▶ **DIRECTIONS**: Each line of the data has to be written out again exactly as shown.

(Saved entries)
========================================================================
Estimates, from a fitted model

For each compound: ML-estimated Debye temperature [kelvins]; ML-estimated thermal conductivity [W/(m K)]; ML-estimated formation enthalpy [eV/atom]
Na3DySb2 is 241 1.55 -0.74
SrEu2CuS5 is 261 1.38 -1.82
CeCr<sub>2</sub>Si<sub>2</sub>N is 479 5.4 -0.76
caesium selenide (Cs<sub>2</sub>Se) is 114 0.78 -1.32
manganese disilicide (MnSi<sub>2</sub>) is 729 10.3 -0.28
YbGeCl is 243 4.99 -1.56
BaSm<sub>2</sub>O<sub>4</sub> is 359 1.91 -3.56
Ce<sub>3</sub>Ge<sub>4</sub>Pd<sub>3</sub> is 255 4.08 -0.94
hexagonal Fe<sub>2</sub>Ge [No. 194] is 345 8.8 -0.08
Yb<sub>0.05</sub>Ca<sub>0.95</sub>Ru<sub>1.085</sub>Ni<sub>0.785</sub>P<sub>2</sub> is 371 14.7 -0.89
TaNiAs<sub>2</sub> is 339 9.0 -0.47
Lu<sub>2</sub>Co<sub>12</sub>P<sub>7</sub> is 455 3.44 -0.79
Rb<sub>7</sub>GaPt<sub>3</sub>S<sub>8</sub> is 174 0.86 -1.08
CaPdRh is 284 31.9 -0.55
NaY<sub>2</sub>MnF<sub>9</sub> is 391 1.79 -3.86
InPr₁₂Ti₇ is 187 1.13 -0.14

# Predictions of a model fitted to DFT for materials that may not exist (not simulated directly)

Within ML-r2SCAN with HSE06's shift, melt-quenched amorphous CaO–SiO$_2$–GeO$_2$ (55 mol% CaO, 32 mol% SiO$_2$, 13 mol% GeO$_2$) (remark: a learned potential made the glass; this method failed a lab check) is found to have an estimated E$_{Tauc}$ of 5.5 eV.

Estimates, from a fitted model

For each compound: ML-estimated highest phonon frequency [cm^-1]; ML-estimated thermal conductivity λ [W/(cm K)]; ML-estimated average volume per atom [Å³]; ML-estimated shear modulus G [GPa]; ML-estimated enthalpy of formation from the elements [eV per atom]
cubic Ba2CaCrO6 [Fm-3m], 804, 0.028, 14.56, 56, -2.8
Cs2RbInCl6, 307, 0.0060, 33.3, 7.9, -2.0
K3GdSi3O9, 1035, 0.018, 15.23, 34.0, -3.1
AgSe2Cl, 262, 0.0052, 25.0, 8.7, -0.27
LaH4Co2SO8, 2525, 0.021, 10.37, 32.1, -1.7
NaAsCSe, 1369, 0.020, 23.8, 7.3, -0.07
Si0.8Ge0.2O2, 1174, 0.041, 12.75, 39.7, -2.9
Sr2RhNbO6, 821, 0.033, 12.50, 77, -2.7
orthorhombic HoErO3 [Pnma], 628, 0.024, 13.69, 80, -3.9
Pb0.9Cd0.1O1.968, 646, 0.056, 13.80, 45.2, -1.0
LaSeCl, 235, 0.014, 25.9, 30.1, -2.5
VTe2Au, 255, 0.014, 23.0, 22.2, -0.31
TmCrSe3, 264, 0.016, 21.5, 36.1, -1.4
TbSb12Ru4 [Im-3], 238, 0.022, 23.3, 52, -0.34
P5Te4, 397, 0.022, 26.3, 13.7, 0.00
cubic Ba2CoTaO6 [Fm-3m], 789, 0.033, 13.07, 94, -2.9
RbCuN2 [P42/mmc], 1561, 0.026, 20.6, 12.8, 0.07
Li2Zn(WO4)2, 906, 0.020, 11.01, 45.0, -2.3
Sr2PtWO6, 848, 0.024, 13.04, 49.4, -2.4
CsNiI3Cl2, 317, 0.0052, 35.3, 6.1, -0.9
CaMg, 224, 0.77, 32.0, 16.0, -0.11
NaSr3Fe7P7, 403, 0.043, 16.88, 52, -0.78
Ba2MgMoS6, 458, 0.010, 23.6, 26.7, -1.6
Sr2ReWO6, 798, 0.030, 12.83, 67, -2.5
Ca2HgTeO6, 725, 0.020, 13.10, 49.7, -2.1
La3Gd2Y6Cr3O21, 690, 0.020, 13.07, 82, -3.6
BaW6, 255, 0.22, 18.50, 86, 0.16
Sr2MgWS6, 465, 0.012, 22.2, 28.6, -1.5
BaGd1.94Y0.06NiO5, 747, 0.021, 14.08, 67, -3.0
Br2S4O15, 1228, 0.021, 15.18, 9.1, -0.76
Si0.98C0.02O2, 1240, 0.050, 12.91, 44.6, -3.1
Dy3Y3TlC7, 976, 0.12, 16.30, 60, -0.49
========================================================================
▶ **THE COMPLETED TASK**:
Estimates, from a fitted model

For each compound: ML-estimated Debye temperature [kelvins]; ML-estimated thermal conductivity [W/(m K)]; ML-estimated formation enthalpy [eV/atom]
Na3DySb2 is 241 1.55 -0.74
SrEu2CuS5 is 261 1.38 -1.82
CeCr<sub>2</sub>Si<sub>2</sub>N is 479 5.4 -0.76
caesium selenide (Cs<sub>2</sub>Se) is 114 0.78 -1.32
manganese disilicide (MnSi<sub>2</sub>) is 729 10.3 -0.28
YbGeCl is 243 4.99 -1.56
BaSm<sub>2</sub>O<sub>4</sub> is 359 1.91 -3.56
Ce<sub>3</sub>Ge<sub>4</sub>Pd<sub>3</sub> is 255 4.08 -0.94
hexagonal Fe<sub>2</sub>Ge [No. 194] is 345 8.8 -0.08
Yb<sub>0.05</sub>Ca<sub>0.95</sub>Ru<sub>1.085</sub>Ni<sub>0.785</sub>P<sub>2</sub> is 371 14.7 -0.89
TaNiAs<sub>2</sub> is 339 9.0 -0.47
Lu<sub>2</sub>Co<sub>12</sub>P<sub>7</sub> is 455 3.44 -0.79
Rb<sub>7</sub>GaPt<sub>3</sub>S<sub>8</sub> is 174 0.86 -1.08
CaPdRh is 284 31.9 -0.55
NaY<sub>2</sub>MnF<sub>9</sub> is 391 1.79 -3.86
InPr₁₂Ti₇ is 187 1.13 -0.14

# Predictions of a model fitted to DFT for materials that may not exist (not simulated directly)

Within ML-r2SCAN with HSE06's shift, melt-quenched amorphous CaO–SiO$_2$–GeO$_2$ (55 mol% CaO, 32 mol% SiO$_2$, 13 mol% GeO$_2$) (remark: a learned potential made the glass; this method failed a lab check) is found to have an estimated E$_{Tauc}$ of 5.5 eV.

Estimates, from a fitted model

For each compound: ML-estimated highest phonon frequency [cm^-1]; ML-estimated thermal conductivity λ [W/(cm K)]; ML-estimated average volume per atom [Å³]; ML-estimated shear modulus G [GPa]; ML-estimated enthalpy of formation from the elements [eV per atom]
cubic Ba2CaCrO6 [Fm-3m], 804, 0.028, 14.56, 56, -2.8
Cs2RbInCl6, 307, 0.0060, 33.3, 7.9, -2.0
K3GdSi3O9, 1035, 0.018, 15.23, 34.0, -3.1
AgSe2Cl, 262, 0.0052, 25.0, 8.7, -0.27
LaH4Co2SO8, 2525, 0.021, 10.37, 32.1, -1.7
NaAsCSe, 1369, 0.020, 23.8, 7.3, -0.07
Si0.8Ge0.2O2, 1174, 0.041, 12.75, 39.7, -2.9
Sr2RhNbO6, 821, 0.033, 12.50, 77, -2.7
orthorhombic HoErO3 [Pnma], 628, 0.024, 13.69, 80, -3.9
Pb0.9Cd0.1O1.968, 646, 0.056, 13.80, 45.2, -1.0
LaSeCl, 235, 0.014, 25.9, 30.1, -2.5
VTe2Au, 255, 0.014, 23.0, 22.2, -0.31
TmCrSe3, 264, 0.016, 21.5, 36.1, -1.4
TbSb12Ru4 [Im-3], 238, 0.022, 23.3, 52, -0.34
P5Te4, 397, 0.022, 26.3, 13.7, 0.00
cubic Ba2CoTaO6 [Fm-3m], 789, 0.033, 13.07, 94, -2.9
RbCuN2 [P42/mmc], 1561, 0.026, 20.6, 12.8, 0.07
Li2Zn(WO4)2, 906, 0.020, 11.01, 45.0, -2.3
Sr2PtWO6, 848, 0.024, 13.04, 49.4, -2.4
CsNiI3Cl2, 317, 0.0052, 35.3, 6.1, -0.9
CaMg, 224, 0.77, 32.0, 16.0, -0.11
NaSr3Fe7P7, 403, 0.043, 16.88, 52, -0.78
Ba2MgMoS6, 458, 0.010, 23.6, 26.7, -1.6
Sr2ReWO6, 798, 0.030, 12.83, 67, -2.5
Ca2HgTeO6, 725, 0.020, 13.10, 49.7, -2.1
La3Gd2Y6Cr3O21, 690, 0.020, 13.07, 82, -3.6
BaW6, 255, 0.22, 18.50, 86, 0.16
Sr2MgWS6, 465, 0.012, 22.2, 28.6, -1.5
BaGd1.94Y0.06NiO5, 747, 0.021, 14.08, 67, -3.0
Br2S4O15, 1228, 0.021, 15.18, 9.1, -0.76
Si0.98C0.02O2, 1240, 0.050, 12.91, 44.6, -3.1
Dy3Y3TlC7, 976, 0.12, 16.30, 60, -0.49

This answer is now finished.